Print, exactly as they appear in the listing below, the lines from the line with "BaAgTeF (space group P4/nmm), Ho on Ag's site" to the line with "ε(0/-) − E_v: 3.17 eV", with both end lines kept.

======== Source records

Within ML-r²SCAN, LaAu11Al [P-6m2] is found to have an interband ε_2 at 3 eV of 8.9.

Within ML-r²SCAN, CaNi2In2 [P4/nmm] is found to have an interband ε_2 at 3 eV of 7.63.

Within ML-r²SCAN, Y3Ru3Pt2Au [P-62m] is found to have an interband ε_2 at 3 eV of 15.5.

Within ML-r²SCAN, La2MgIn10 [I4/mmm] is found to have an interband ε_2 at 3 eV of 14.0.

CaSc4Rh5 [P4/mmm] was studied in ML-r²SCAN, where its interband ε_2 at 3 eV equals 6.73.

ScIn3Pt4 [R-3m] was studied in ML-r2SCAN+rVV10, where its interband ε_2 at 3 eV equals 9.7.

Within ML-r²SCAN, SmAgGa [P63/mmc] is found to have an interband ε_2 at 3 eV of 8.3.

Within ML-r²SCAN, LaMgZn4Ni6 [P-62m] is found to have an interband ε_2 at 3 eV of 11.4.

YMnNiO2 [I-4m2] was studied in ML-r²SCAN, where its interband ε_2 at 3 eV equals 6.03.

YIr5Be2 [Immm] was studied in ML-r²SCAN, where its interband ε_2 at 3 eV equals 15.5.

Within ML-r²SCAN, Mg6Zn8Ga4Ir [I-42m] is found to have an interband ε_2 at 3 eV of 14.5.

Within ML-r²SCAN, Zr5AlP2 [I4/mcm] is found to have an interband ε_2 at 3 eV of 12.4.

Within ML-r²SCAN, Y6Sn2P [P-62m] is found to have an interband ε_2 at 3 eV of 10.5.

LaSb2 [Cmce] was studied in ML-r2SCAN+rVV10, where its interband ε_2 at 3 eV equals 13.2.

Within ML-r²SCAN, ScIn2Sn5 [Imm2] is found to have an interband ε_2 at 3 eV of 13.4.

Within ML-r²SCAN, Rh3Ir2Pt3 [Immm] is found to have an interband ε_2 at 3 eV of 14.7.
Compound	Symmetry	Method	Debye temperature [K]
Tb2CuRh6	Fm-3m	ML-r²SCAN	313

- NbRh3/SiGe (110) Schottky contact: ML-DFT (r2SCAN) specific interfacial energy -0.43 J m⁻²
- RhSn/InAs (001) Schottky contact: ML-DFT (r2SCAN) specific interfacial energy 0.84 J m⁻²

MgAl4S7 (space group Pmn21), S on Al's site
functional: ML-r2SCAN with HSE06 band edges
remark: further charges may be stable
ε(0/-) − E_v: 1.67 eV

K4Sr3CaP4 (space group C2/m), Ge-for-P substitution
functional: ML-r2SCAN with HSE06 band edges
remark: further charges may be stable
ε(0/-) − E_v: 1.14 eV

Ca3(BO3)2 (space group R-3c), Li-for-Ca substitution
functional: ML-HSE06 hybrid DFT
remark: further charges may be stable
ε(0/-) − E_v: 0.72 eV

Al4SnSe7 (space group Pc), As on Se's site
functional: ML-HSE06 hybrid DFT
remark: further charges may be stable
ε(0/-) − E_v: 0.90 eV

BaBiSbO6 (space group P-31c), C-for-O substitution
functional: ML-HSE06 hybrid DFT
remark: further charges may be stable
ε(0/-) − E_v: 3.04 eV

Zn3AlAsSe3 (space group C2221), As-on-Se antisite defect
functional: ML-DD-RSH-CAM
remark: further charges may be stable
ε(0/-) − E_v: 0.68 eV

CaTe2O5 (space group Pbcn), Sb-for-Te substitution
functional: ML-HSE06 hybrid DFT
remark: further charges may be stable
ε(0/-) − E_v: 1.05 eV

ordered MgBr0.5Cl1.5 (space group R-3m), H interstitial
functional: ML-r2SCAN+rVV10 with HSE06 band edges
remark: further charges may be stable
ε(0/-) − E_v: 3.85 eV

InAlO3 (space group P63/mmc), Mg-for-In substitution
functional: ML-DD-RSH-CAM
remark: further charges may be stable
ε(0/-) − E_v: 1.80 eV

K2SrCdF6 (space group P21/c), O on F's site
functional: ML-r2SCAN with HSE06 band edges
remark: further charges may be stable
ε(0/-) − E_v: 3.72 eV

ZnAs2 (space group I4122), C-for-As substitution
functional: ML-HSE06 hybrid DFT
remark: further charges may be stable
ε(0/-) − E_v: 0.06 eV

ZnSnSbAs (space group Cc), Li-for-Zn substitution
functional: ML-HSE06 hybrid DFT
remark: further charges may be stable
ε(0/-) − E_v: 0.01 eV

BaAu2O4 (space group I41/a), N on O's site
functional: ML-HSE06 hybrid DFT
remark: further charges may be stable
ε(0/-) − E_v: 2.44 eV

Cu2BeSiS4 (space group I-42m), Nb-for-Si substitution
functional: ML-HSE06 hybrid DFT
remark: further charges may be stable
ε(0/-) − E_v: 1.76 eV

Zn2Si2AsP3 (space group C2), C-for-P substitution
functional: ML-HSE06 hybrid DFT
remark: further charges may be stable
ε(0/-) − E_v: 0.03 eV

CdSnAsP (space group I212121), Si-for-P substitution
functional: ML-HSE06 hybrid DFT
remark: further charges may be stable
ε(0/-) − E_v: 0.11 eV

NaGeSbTe3 (space group P3m1), Na-on-Ge antisite defect
functional: ML-HSE06 hybrid DFT
remark: further charges may be stable
ε(0/-) − E_v: 0.00 eV

As2S3 (space group P-1), Ge-for-As substitution
functional: ML-DD-RSH-CAM
remark: further charges may be stable
ε(0/-) − E_v: 1.18 eV

Li8PbO6 (space group R-3), C on O's site
functional: ML-HSE06 hybrid DFT
remark: further charges may be stable
ε(0/-) − E_v: 3.22 eV

CuZrSbS3 (space group P212121), Zr on Sb's site
functional: ML-DD-RSH-CAM
remark: further charges may be stable
ε(0/-) − E_v: 1.29 eV

Mg2SnGeP4 (space group I-4), Mn-for-Ge substitution
functional: ML-r2SCAN with HSE06 band edges
remark: further charges may be stable
ε(0/-) − E_v: 0.93 eV

Ag2HgGeSeS3 (space group Cm), As-for-Se substitution
functional: ML-r2SCAN with HSE06 band edges
remark: further charges may be stable
ε(0/-) − E_v: 0.76 eV

BaAgTeF (space group P4/nmm), Ho on Ag's site
functional: ML-r2SCAN+rVV10 with HSE06 band edges
remark: further charges may be stable; 4f levels left out
ε(0/-) − E_v: 2.25 eV

Ba3Sc4O9 (space group R-3m), Mn on Sc's site
functional: ML-DD-RSH-CAM
remark: further charges may be stable
ε(0/-) − E_v: 3.17 eV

| crystal | space group | system | functional | migration barrier [eV] |
|---|---|---|---|---|
| Br1 Ce2 I1 O2 | P4mm | diffusion of interstitial Ce, ion charge: 1, path: the easiest | ML-HSE06 on a learned potential's paths | 1.64 |
| lanthanum gallate | Pnma | O diffusion via vacancies, ion charge: -2, path: the easiest | ML-r²SCAN on a learned potential's paths | 0.36 |
| As1 O3 Sr1 | Cm | Sr diffusion via vacancies, ion charge: 2, path: the easiest | ML-r²SCAN on a learned potential's paths | 1.18 |
| zinc thioaluminate | P31m | diffusion of interstitial Al, ion charge: 2, path: the easiest | ML-r²SCAN+rVV10 on a learned potential's paths | 1.00 |
| Ba2YAlO5 | P63/mmc | Ba migration by the vacancy mechanism, charge: 2, path: the easiest | ML-r²SCAN on a learned potential's paths | 1.78 |
| F6 Ge1 Li1 Rb1 | P312 | F diffusion via vacancies, ion charge: -1, path: the easiest | ML-r²SCAN on a learned potential's paths | 0.23 |
| Ca1 Se5 Ti2 | C2/m | Ca diffusion via vacancies, ion charge: 2, path: the easiest | ML-r²SCAN on a learned potential's paths | 1.13 |
| rock-salt magnesia | - | O diffusion via vacancies, ion charge: -2, path: the easiest | ML-HSE06 on a learned potential's paths | 2.32 |
| tin | Fd3̄m | diffusion of interstitial Sn, path: the easiest | ML-r²SCAN on a learned potential's paths | 0.25 |
| C₁₈H₁₈CoN₄O₆ | P1̄ | diffusion of interstitial Co, ion charge: 1, path: the easiest | ML-r²SCAN on a learned potential's paths | 1.23 |
| Ca1 O7 Ra1 V2 | Pnma | Ca diffusion via vacancies, ion charge: 2, path: the easiest | ML-HSE06 on a learned potential's paths | 1.34 |
| BaSr3Ir | Cmcm | Ir migration by the vacancy mechanism, path: the easiest | ML-r²SCAN on a learned potential's paths | 1.60 |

Approximate values from a learned model for real and hypothetical materials (not calculations)

formula & symmetry & method & F$_{vib}$ including zero-point energy at 1000 K [meV atom⁻¹] \\
\hline
AgCu$_{2}$TaSe$_{4}$ & Pma2 & ML-r²SCAN & -462 \\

# Approximate values from a learned model for possibly hypothetical materials (not first-principles results)

We ran ML-DFT (r2SCAN) on Ag5F4I (C2/m, no. 12) and found that its formation energy is -0.99 eV atom⁻¹.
Machine-learning estimates for possibly hypothetical materials (not simulated directly)

compound, method, remark, energy of formation per atom [eV per atom]
Ga0.13Ge0.42Sb0.04S0.41 glass, ML-r2SCAN+D3, a learned potential made the glass, -0.22
Ge0.23Te0.58Se0.19 glass, ML-r2SCAN+D3, a learned potential made the glass, 0.02
amorphous Y66Se34 oxynitride with 40% N, ML-r²SCAN, a learned potential made the glass, -2.30
"SiAlOxNy glass (Si:Al = 77:23, O:N = 81:19)", ML-r²SCAN, a learned potential made the glass, -2.52
amorphous Si87Ta13 oxide, ML-r²SCAN, a learned potential made the glass, -2.92
non-crystalline Sc₂O₃-doped MgO (6.4 mol% Sc₂O₃), ML-r²SCAN, a learned potential made the glass, -2.82
Si0.53Te0.47 glass, ML-r2SCAN+D3, a learned potential made the glass, 0.02
amorphous La54Si38Mg8 oxide, ML-r²SCAN, a learned potential made the glass, -3.41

Estimates, from a fitted model

Each compound, then its ML-estimated indentation hardness [GPa]
Ru(NiB)2 is 10.8
MnB6 is 29.8
Hf0.81Nb0.19B2 is 21.3
CsYPdO3 is 6.0
Y3Ru4Si9.72Al2.28 is 9.7
Yb6La3Sb3P4O31 is 8.1
Mn1.596Y1.064Rh5B2 is 8.7
Mo0.48W0.52C is 22.6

================

Exercise output:
BaAgTeF (space group P4/nmm), Ho on Ag's site
functional: ML-r2SCAN+rVV10 with HSE06 band edges
remark: further charges may be stable; 4f levels left out
ε(0/-) − E_v: 2.25 eV

Ba3Sc4O9 (space group R-3m), Mn on Sc's site
functional: ML-DD-RSH-CAM
remark: further charges may be stable
ε(0/-) − E_v: 3.17 eV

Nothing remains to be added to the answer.